## TASK TO CARRY OUT
Copy exactly, and only, the lines from the line containing "Si 2.672 2.745 18.811" through the last line of the records below, both included.

Collected data

N 9.402 6.432 17.943
N 6.854 0.129 18.041
N 4.053 6.713 17.959
N 7.081 8.776 18.012
N 3.485 4.016 18.06
H 2.037 0.625 18.218
N 0.61 6.754 18.444
H 8.746 2.142 18.521
Si 7.93 5.992 18.653
Si 7.374 10.367 18.746
Si 2.672 2.745 18.811
Si 10.067 3.89 18.914
Si 5.915 1.284 19.03
N 9.654 2.208 18.975
N 8.358 4.428 19.201
Si 10.571 6.515 19.229
N 2.11 8.854 19.195
Si 10.367 0.687 19.284
N 8.981 10.676 19.363
Si 10.111 9.299 19.502
Si 6.503 8.129 19.579
Si 4.276 6.283 19.686
N 4.979 -0.059 19.817
N 1.299 3.033 19.835
Si 1.606 7.272 19.802
N 10.934 4.982 19.936
N 3.821 2.307 19.984
N 5.426 4.907 20.023
N 2.566 5.865 20.135
N 7.501 6.865 20.104
N 4.895 7.928 20.131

## EXERCISE SOLUTION
Si 2.672 2.745 18.811
Si 10.067 3.89 18.914
Si 5.915 1.284 19.03
N 9.654 2.208 18.975
N 8.358 4.428 19.201
Si 10.571 6.515 19.229
N 2.11 8.854 19.195
Si 10.367 0.687 19.284
N 8.981 10.676 19.363
Si 10.111 9.299 19.502
Si 6.503 8.129 19.579
Si 4.276 6.283 19.686
N 4.979 -0.059 19.817
N 1.299 3.033 19.835
Si 1.606 7.272 19.802
N 10.934 4.982 19.936
N 3.821 2.307 19.984
N 5.426 4.907 20.023
N 2.566 5.865 20.135
N 7.501 6.865 20.104
N 4.895 7.928 20.131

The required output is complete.